## [Your instructions]
Below are entries. Copy exactly the lines running from the line that holds "A fitted model's guesses." to the line that holds "[ML-r2SCAN] PuPd3 in", with both ends included.
[[ Entries supplied open ]]
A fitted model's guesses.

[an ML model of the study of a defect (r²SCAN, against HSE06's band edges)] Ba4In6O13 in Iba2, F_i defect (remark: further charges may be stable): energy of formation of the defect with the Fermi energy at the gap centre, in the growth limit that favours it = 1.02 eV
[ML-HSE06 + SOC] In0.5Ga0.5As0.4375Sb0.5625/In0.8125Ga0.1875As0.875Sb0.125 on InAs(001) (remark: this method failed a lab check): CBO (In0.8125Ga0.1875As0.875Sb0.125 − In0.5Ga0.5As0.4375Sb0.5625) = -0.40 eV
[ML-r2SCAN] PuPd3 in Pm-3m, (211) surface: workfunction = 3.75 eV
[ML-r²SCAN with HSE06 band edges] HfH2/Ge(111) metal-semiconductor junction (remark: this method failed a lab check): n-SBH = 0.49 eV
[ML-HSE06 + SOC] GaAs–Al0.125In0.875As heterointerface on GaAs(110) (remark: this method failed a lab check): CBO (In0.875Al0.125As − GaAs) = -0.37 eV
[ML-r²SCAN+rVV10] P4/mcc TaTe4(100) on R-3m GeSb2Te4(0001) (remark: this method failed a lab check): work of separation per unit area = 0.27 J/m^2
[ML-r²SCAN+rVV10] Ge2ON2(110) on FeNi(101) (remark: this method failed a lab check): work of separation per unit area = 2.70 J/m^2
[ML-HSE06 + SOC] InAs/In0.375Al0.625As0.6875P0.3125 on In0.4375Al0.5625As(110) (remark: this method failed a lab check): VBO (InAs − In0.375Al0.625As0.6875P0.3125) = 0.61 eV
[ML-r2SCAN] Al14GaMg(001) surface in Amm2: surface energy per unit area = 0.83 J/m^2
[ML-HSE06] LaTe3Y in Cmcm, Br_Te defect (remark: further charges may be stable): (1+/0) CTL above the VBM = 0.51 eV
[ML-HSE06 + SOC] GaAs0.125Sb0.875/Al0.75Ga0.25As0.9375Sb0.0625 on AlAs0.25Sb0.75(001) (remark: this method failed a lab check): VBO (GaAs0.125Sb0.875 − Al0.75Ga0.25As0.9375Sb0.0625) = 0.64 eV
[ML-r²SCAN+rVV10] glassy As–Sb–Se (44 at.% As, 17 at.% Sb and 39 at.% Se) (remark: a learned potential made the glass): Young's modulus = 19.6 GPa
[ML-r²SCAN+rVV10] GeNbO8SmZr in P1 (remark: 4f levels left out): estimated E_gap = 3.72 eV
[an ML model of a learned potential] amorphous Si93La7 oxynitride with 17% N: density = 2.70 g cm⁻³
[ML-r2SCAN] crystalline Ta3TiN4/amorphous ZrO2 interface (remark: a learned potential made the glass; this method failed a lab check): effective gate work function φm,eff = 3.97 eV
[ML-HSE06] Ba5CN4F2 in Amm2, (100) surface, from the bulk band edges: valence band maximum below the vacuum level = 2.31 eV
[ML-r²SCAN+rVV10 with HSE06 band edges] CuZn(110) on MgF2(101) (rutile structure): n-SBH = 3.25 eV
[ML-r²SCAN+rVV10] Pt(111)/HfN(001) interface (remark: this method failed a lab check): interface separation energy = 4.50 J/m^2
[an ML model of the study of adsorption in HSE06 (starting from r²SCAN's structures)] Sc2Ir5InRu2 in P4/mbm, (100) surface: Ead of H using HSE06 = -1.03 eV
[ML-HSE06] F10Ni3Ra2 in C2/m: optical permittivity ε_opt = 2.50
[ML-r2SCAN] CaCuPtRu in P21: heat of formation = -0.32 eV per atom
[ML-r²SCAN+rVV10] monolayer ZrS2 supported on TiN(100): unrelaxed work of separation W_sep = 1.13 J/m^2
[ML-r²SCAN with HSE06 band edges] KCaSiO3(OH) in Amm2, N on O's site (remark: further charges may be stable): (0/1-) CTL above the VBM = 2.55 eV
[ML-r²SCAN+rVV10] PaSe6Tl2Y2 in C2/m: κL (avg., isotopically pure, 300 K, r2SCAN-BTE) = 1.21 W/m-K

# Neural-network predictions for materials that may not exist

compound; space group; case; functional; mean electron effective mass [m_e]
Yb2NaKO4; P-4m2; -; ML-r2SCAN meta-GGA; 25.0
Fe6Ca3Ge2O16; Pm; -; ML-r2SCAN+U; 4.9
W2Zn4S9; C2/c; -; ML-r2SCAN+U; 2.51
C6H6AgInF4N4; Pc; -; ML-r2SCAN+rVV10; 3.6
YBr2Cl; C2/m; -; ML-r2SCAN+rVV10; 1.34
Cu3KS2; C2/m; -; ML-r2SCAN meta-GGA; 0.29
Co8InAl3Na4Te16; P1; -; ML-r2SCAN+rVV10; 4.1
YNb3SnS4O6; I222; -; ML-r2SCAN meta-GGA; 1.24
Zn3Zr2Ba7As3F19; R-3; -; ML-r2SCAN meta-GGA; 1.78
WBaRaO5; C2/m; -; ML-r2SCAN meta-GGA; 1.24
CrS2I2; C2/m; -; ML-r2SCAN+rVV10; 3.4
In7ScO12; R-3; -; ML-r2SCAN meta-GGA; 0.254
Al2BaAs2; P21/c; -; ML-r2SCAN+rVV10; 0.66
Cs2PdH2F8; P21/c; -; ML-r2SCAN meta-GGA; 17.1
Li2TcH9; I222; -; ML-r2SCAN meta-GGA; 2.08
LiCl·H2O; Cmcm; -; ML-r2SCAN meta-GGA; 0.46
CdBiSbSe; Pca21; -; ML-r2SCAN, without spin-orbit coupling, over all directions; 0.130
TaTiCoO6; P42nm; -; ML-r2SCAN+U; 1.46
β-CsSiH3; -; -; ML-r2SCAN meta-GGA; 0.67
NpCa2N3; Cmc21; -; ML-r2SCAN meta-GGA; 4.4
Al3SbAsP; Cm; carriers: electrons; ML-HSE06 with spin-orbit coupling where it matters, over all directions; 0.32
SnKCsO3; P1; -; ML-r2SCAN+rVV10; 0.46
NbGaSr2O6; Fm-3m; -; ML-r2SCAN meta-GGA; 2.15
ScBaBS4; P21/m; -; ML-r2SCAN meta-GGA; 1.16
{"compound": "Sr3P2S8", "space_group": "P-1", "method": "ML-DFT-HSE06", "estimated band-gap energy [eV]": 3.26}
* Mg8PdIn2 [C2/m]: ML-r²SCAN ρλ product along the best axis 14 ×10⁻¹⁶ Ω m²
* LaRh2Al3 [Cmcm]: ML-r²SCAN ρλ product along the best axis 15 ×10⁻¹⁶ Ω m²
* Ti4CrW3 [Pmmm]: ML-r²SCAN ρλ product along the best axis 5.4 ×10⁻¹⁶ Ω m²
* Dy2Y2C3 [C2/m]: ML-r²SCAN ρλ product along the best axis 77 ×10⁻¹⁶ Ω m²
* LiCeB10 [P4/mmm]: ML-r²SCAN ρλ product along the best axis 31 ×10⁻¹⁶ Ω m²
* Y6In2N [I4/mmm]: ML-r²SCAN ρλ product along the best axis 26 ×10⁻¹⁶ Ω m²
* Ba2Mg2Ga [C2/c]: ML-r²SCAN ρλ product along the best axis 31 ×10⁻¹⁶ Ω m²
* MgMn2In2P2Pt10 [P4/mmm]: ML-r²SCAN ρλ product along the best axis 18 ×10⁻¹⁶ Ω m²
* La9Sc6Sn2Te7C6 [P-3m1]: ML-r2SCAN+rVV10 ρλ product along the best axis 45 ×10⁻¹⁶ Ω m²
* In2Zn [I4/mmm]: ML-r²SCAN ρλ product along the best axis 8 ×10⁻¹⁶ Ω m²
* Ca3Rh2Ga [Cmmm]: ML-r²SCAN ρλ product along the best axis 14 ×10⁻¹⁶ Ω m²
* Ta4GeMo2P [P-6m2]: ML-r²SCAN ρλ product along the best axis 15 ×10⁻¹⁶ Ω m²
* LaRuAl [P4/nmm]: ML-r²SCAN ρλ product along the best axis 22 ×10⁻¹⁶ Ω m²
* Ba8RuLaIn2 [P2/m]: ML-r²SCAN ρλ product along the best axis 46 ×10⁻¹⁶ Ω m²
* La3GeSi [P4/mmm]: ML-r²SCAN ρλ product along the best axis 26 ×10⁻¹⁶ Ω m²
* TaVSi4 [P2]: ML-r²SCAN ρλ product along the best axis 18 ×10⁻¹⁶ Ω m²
[[ Entries supplied closed ]]
[[ Entries supplied open ]]
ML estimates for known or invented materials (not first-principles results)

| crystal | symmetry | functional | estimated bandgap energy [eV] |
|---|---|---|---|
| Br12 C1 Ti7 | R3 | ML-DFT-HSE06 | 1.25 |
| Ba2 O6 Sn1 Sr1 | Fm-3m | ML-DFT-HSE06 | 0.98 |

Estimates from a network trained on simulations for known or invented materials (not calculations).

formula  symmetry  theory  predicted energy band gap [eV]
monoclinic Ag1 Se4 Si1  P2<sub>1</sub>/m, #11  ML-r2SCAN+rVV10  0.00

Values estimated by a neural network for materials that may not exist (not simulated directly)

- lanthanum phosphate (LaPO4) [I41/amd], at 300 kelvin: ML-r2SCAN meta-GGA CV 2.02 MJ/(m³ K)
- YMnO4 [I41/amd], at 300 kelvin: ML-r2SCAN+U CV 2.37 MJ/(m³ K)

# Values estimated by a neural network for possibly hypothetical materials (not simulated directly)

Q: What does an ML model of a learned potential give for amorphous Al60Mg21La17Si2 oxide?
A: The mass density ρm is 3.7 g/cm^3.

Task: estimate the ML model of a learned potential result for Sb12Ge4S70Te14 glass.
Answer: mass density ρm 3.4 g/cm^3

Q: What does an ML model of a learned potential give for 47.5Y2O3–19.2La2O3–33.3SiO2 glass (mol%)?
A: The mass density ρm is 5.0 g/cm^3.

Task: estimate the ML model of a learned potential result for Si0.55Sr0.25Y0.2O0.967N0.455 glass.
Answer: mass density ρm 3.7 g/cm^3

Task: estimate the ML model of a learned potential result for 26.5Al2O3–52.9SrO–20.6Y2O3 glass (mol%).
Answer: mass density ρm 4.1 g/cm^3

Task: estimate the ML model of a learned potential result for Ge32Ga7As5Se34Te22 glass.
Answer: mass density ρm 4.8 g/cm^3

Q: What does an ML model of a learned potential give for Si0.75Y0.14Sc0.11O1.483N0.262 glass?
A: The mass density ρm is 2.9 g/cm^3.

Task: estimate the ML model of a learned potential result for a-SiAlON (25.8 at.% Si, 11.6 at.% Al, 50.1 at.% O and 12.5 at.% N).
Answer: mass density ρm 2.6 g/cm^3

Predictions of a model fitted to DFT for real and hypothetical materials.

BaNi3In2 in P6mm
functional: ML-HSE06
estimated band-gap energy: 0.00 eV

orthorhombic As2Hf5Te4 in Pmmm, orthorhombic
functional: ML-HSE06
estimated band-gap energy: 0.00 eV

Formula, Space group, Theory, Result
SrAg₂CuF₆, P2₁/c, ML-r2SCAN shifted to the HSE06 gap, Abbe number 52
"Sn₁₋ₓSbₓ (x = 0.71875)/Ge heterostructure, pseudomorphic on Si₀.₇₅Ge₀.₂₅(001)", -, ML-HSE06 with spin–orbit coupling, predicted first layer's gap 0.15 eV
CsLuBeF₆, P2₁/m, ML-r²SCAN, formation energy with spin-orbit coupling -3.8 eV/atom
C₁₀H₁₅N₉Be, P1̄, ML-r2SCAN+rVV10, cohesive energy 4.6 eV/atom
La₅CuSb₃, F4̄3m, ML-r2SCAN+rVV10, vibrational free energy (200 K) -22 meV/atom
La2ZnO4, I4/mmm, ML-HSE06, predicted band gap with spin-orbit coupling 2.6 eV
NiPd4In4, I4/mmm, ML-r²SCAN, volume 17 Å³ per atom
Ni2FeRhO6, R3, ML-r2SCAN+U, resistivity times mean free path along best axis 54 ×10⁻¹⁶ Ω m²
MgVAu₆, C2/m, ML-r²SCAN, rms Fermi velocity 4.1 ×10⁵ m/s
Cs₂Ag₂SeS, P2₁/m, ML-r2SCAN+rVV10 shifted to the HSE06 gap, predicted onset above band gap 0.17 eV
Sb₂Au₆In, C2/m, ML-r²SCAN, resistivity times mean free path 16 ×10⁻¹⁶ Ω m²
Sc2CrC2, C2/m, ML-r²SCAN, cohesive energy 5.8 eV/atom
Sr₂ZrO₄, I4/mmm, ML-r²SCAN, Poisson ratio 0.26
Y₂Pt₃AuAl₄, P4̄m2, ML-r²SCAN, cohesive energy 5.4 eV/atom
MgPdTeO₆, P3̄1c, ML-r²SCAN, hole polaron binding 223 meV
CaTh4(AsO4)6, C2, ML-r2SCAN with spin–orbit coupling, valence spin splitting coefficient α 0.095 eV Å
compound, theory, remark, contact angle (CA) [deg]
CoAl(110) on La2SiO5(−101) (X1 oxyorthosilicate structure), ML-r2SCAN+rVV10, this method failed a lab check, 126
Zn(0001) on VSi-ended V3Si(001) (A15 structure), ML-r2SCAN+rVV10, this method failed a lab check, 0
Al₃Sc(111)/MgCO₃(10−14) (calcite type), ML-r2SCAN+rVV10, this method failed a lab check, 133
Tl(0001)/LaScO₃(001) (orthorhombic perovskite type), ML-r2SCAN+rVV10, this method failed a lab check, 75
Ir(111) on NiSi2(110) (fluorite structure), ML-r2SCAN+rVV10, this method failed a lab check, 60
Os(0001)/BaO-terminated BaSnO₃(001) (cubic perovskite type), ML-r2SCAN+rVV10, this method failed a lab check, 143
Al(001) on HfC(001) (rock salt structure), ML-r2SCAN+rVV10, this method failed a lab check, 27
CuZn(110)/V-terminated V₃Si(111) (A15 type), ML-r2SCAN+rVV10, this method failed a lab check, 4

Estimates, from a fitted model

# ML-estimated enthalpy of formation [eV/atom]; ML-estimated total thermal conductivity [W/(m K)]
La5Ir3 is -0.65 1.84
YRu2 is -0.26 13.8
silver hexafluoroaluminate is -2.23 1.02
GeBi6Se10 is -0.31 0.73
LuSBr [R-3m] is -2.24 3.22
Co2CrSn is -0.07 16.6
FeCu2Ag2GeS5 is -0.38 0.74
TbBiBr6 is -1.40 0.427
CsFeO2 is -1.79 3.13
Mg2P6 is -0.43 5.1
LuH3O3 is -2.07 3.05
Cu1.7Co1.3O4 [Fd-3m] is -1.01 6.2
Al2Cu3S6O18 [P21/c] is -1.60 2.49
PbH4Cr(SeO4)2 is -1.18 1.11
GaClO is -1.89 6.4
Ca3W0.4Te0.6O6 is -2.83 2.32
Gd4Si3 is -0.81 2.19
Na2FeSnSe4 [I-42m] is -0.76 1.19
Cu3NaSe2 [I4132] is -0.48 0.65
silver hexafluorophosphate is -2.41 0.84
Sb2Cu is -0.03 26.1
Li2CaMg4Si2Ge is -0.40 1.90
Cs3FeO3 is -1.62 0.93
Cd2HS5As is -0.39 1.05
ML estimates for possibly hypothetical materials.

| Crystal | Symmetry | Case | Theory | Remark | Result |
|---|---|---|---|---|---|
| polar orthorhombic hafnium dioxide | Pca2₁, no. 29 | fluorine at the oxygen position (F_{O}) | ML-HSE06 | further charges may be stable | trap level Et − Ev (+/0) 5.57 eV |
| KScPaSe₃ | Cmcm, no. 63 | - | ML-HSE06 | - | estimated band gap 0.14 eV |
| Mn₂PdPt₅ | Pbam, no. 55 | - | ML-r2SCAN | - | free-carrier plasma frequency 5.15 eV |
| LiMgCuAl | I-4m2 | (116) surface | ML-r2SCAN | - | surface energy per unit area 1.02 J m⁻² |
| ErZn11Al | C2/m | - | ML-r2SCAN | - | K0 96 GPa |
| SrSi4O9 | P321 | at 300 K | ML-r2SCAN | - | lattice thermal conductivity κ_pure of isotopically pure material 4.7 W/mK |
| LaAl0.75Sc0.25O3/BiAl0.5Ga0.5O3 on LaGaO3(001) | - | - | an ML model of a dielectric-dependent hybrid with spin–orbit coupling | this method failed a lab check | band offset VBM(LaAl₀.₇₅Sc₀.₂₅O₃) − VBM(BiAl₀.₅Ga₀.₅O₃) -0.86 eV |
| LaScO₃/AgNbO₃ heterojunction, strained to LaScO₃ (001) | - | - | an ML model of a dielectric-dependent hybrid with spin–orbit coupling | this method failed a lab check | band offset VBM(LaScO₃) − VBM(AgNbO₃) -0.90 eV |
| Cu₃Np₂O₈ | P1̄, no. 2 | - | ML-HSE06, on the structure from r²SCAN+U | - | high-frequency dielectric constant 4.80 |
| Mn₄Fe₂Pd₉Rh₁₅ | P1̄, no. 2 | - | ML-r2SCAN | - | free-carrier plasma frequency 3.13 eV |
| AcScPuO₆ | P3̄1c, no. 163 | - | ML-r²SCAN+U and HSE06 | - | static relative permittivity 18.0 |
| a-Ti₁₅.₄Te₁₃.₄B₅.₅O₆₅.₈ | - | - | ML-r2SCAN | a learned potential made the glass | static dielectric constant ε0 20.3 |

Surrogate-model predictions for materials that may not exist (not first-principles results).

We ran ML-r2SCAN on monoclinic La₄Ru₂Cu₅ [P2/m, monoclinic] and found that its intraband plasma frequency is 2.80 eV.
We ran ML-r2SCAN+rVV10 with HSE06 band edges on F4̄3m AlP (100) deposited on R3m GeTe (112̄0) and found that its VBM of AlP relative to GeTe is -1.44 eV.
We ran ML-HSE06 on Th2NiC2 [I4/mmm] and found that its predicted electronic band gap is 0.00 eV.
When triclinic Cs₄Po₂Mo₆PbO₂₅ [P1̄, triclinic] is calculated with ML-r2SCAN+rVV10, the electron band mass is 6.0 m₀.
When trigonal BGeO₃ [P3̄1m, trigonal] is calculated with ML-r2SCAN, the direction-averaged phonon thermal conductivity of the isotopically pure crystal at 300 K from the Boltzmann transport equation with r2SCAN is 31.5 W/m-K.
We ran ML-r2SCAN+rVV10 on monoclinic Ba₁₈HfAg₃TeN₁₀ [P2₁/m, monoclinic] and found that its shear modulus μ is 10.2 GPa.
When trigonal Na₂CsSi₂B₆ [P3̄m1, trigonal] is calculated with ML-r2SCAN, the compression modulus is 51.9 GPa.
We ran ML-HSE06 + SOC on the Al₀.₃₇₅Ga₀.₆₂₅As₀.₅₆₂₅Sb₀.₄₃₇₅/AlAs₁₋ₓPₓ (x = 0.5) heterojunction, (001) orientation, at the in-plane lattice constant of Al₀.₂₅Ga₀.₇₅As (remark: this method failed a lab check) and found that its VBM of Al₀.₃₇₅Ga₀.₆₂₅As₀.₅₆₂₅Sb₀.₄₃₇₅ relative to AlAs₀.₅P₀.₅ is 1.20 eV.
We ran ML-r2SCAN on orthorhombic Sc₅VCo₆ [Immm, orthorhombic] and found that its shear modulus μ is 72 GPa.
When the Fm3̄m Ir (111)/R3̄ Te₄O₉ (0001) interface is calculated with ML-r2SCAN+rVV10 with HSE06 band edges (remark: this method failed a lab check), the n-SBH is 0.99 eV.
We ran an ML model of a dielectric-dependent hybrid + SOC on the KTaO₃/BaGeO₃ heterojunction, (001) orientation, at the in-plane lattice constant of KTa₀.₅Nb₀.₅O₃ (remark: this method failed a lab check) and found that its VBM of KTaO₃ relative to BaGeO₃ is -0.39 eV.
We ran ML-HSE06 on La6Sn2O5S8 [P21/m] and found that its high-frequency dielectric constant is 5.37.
[[ Entries supplied closed ]]
[[ Entries supplied open ]]
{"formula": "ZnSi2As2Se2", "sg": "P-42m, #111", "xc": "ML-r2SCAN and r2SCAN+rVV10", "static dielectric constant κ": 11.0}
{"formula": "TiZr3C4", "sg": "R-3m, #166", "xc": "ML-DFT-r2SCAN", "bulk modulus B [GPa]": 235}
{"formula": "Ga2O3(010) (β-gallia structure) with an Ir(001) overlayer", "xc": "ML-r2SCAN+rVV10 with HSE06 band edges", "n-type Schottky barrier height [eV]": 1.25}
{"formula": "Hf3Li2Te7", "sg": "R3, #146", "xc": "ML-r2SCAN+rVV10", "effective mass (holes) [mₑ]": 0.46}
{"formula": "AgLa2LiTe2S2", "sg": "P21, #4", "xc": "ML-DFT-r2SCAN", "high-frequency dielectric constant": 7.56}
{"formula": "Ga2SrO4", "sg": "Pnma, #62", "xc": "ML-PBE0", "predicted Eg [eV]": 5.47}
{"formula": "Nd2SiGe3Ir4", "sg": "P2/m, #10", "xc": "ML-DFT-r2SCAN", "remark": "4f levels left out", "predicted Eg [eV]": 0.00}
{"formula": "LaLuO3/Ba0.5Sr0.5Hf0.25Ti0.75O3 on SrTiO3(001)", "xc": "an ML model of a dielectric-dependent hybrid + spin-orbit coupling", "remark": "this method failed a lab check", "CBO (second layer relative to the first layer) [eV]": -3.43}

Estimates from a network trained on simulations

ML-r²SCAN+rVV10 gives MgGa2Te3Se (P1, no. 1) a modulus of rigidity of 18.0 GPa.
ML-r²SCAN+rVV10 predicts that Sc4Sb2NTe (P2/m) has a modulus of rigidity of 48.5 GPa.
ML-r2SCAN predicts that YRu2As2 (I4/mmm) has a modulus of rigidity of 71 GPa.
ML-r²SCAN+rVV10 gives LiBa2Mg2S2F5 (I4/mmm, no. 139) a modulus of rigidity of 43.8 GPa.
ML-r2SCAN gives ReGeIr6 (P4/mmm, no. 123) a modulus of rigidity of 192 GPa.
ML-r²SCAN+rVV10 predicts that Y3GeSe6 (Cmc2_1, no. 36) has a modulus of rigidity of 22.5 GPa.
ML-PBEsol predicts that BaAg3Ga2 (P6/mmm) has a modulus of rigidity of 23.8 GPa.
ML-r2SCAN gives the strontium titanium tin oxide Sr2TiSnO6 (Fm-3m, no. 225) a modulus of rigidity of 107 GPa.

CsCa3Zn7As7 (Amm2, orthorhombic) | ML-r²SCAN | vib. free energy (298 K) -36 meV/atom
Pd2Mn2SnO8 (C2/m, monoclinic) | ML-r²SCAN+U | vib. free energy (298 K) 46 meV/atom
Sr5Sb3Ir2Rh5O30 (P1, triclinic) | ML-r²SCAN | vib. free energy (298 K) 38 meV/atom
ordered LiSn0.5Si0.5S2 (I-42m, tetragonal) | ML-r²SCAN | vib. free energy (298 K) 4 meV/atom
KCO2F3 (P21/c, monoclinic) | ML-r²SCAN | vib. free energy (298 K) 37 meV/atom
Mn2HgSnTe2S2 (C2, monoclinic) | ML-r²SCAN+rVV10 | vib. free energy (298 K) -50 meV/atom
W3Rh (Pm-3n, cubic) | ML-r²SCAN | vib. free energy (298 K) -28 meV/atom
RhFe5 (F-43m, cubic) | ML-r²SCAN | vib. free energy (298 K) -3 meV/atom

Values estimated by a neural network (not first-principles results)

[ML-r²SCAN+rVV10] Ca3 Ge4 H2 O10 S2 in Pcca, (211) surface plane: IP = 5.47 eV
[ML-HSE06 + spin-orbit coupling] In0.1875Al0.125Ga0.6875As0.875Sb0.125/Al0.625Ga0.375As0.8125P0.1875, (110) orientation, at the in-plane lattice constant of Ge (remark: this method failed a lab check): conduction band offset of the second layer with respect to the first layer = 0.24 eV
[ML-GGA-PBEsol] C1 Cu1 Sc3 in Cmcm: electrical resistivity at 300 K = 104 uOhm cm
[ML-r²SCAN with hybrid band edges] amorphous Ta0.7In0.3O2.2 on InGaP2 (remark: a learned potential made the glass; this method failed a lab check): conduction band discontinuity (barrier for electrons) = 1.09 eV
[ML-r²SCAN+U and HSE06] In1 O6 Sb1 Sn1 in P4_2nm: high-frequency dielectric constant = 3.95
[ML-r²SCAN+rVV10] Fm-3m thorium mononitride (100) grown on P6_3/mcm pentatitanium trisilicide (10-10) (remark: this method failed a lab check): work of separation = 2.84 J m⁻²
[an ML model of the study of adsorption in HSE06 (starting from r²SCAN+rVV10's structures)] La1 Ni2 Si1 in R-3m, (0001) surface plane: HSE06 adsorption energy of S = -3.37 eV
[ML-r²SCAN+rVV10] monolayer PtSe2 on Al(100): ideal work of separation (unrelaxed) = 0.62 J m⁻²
[[ Entries supplied closed ]]
## [Task output]
A fitted model's guesses.

[an ML model of the study of a defect (r²SCAN, against HSE06's band edges)] Ba4In6O13 in Iba2, F_i defect (remark: further charges may be stable): energy of formation of the defect with the Fermi energy at the gap centre, in the growth limit that favours it = 1.02 eV
[ML-HSE06 + SOC] In0.5Ga0.5As0.4375Sb0.5625/In0.8125Ga0.1875As0.875Sb0.125 on InAs(001) (remark: this method failed a lab check): CBO (In0.8125Ga0.1875As0.875Sb0.125 − In0.5Ga0.5As0.4375Sb0.5625) = -0.40 eV
[ML-r2SCAN] PuPd3 in Pm-3m, (211) surface: workfunction = 3.75 eV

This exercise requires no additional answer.